Starting with the line that contains "Estimates, from a fitted model" and stopping after the line that contains "Sr₀.₂Ca₀.₈Al₂Si₂ (P3̄m1): 4.117 39.0 21.6 434", return each line below exactly as written, with no others.

▸ DATA RECORDS

**********

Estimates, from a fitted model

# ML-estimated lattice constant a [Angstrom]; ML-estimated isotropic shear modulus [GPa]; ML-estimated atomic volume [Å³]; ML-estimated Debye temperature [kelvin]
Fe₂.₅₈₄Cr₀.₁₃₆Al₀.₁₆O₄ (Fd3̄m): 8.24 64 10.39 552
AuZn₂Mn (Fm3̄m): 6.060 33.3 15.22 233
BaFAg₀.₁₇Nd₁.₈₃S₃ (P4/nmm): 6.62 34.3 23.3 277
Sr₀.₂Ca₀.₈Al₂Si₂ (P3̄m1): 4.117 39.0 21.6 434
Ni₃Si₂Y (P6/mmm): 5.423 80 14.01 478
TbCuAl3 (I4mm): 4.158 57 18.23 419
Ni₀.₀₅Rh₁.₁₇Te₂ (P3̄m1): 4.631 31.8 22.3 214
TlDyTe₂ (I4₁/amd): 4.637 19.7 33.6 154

**********

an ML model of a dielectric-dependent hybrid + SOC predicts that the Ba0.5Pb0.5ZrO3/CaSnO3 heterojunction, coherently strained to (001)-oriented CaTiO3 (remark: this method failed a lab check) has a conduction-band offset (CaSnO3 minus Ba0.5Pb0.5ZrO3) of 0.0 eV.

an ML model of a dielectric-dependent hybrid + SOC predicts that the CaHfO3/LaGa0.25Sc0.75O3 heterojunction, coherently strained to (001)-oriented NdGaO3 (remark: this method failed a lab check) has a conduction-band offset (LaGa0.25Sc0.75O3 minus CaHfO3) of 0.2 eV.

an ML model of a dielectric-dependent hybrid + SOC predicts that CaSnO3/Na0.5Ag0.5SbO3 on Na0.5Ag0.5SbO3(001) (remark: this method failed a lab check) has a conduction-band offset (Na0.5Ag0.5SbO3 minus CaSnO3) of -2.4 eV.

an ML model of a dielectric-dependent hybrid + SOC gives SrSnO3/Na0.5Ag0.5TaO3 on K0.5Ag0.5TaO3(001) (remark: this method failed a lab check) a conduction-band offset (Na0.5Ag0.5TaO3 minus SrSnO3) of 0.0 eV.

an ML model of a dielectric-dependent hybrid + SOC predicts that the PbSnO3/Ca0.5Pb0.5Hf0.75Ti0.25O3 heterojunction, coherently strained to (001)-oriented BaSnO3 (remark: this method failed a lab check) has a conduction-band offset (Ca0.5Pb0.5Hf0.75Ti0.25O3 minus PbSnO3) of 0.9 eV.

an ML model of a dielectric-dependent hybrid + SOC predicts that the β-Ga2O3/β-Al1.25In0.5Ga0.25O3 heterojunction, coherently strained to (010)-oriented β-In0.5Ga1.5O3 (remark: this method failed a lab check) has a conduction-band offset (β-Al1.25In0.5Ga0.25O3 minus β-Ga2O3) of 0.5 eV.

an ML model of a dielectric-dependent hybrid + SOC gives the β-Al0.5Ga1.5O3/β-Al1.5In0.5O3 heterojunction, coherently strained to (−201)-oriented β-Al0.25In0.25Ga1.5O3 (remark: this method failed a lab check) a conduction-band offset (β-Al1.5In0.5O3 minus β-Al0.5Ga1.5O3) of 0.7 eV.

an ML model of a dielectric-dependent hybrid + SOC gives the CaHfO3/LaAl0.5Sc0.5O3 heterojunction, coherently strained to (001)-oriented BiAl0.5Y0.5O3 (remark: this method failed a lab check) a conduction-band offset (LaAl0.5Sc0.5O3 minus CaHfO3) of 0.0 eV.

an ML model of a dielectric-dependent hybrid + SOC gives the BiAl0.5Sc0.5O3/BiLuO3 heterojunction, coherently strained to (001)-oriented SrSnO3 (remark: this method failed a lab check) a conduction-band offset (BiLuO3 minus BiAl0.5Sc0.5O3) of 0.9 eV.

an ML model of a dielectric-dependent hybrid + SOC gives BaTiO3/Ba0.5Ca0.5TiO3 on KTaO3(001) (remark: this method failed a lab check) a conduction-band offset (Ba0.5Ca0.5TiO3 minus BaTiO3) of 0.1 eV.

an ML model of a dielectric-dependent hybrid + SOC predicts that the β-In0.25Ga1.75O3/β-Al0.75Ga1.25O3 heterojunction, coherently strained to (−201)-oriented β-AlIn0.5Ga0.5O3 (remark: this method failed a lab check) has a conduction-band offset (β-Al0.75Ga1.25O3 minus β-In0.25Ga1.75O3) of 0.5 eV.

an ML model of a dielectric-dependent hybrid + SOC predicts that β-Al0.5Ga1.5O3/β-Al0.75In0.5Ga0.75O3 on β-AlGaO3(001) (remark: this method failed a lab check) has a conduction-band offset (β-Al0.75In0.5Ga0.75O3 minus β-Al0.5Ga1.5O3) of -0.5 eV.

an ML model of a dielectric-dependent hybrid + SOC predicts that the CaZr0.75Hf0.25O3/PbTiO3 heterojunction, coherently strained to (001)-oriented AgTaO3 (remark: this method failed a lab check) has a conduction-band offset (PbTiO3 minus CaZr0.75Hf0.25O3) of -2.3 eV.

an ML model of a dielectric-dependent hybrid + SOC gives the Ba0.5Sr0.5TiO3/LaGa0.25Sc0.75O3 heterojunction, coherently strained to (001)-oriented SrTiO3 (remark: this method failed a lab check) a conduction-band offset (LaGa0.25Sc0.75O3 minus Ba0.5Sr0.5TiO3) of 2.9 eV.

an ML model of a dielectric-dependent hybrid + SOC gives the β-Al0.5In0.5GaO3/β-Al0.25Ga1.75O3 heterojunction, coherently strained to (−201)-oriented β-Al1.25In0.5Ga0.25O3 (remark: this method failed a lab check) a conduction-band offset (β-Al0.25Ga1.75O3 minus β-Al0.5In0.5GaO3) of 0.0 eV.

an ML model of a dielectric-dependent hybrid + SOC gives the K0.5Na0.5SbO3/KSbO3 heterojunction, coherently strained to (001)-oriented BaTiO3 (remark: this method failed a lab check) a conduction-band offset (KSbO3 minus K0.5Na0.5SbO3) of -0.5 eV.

**********

▸ YOUR RESPONSE
Estimates, from a fitted model

# ML-estimated lattice constant a [Angstrom]; ML-estimated isotropic shear modulus [GPa]; ML-estimated atomic volume [Å³]; ML-estimated Debye temperature [kelvin]
Fe₂.₅₈₄Cr₀.₁₃₆Al₀.₁₆O₄ (Fd3̄m): 8.24 64 10.39 552
AuZn₂Mn (Fm3̄m): 6.060 33.3 15.22 233
BaFAg₀.₁₇Nd₁.₈₃S₃ (P4/nmm): 6.62 34.3 23.3 277
Sr₀.₂Ca₀.₈Al₂Si₂ (P3̄m1): 4.117 39.0 21.6 434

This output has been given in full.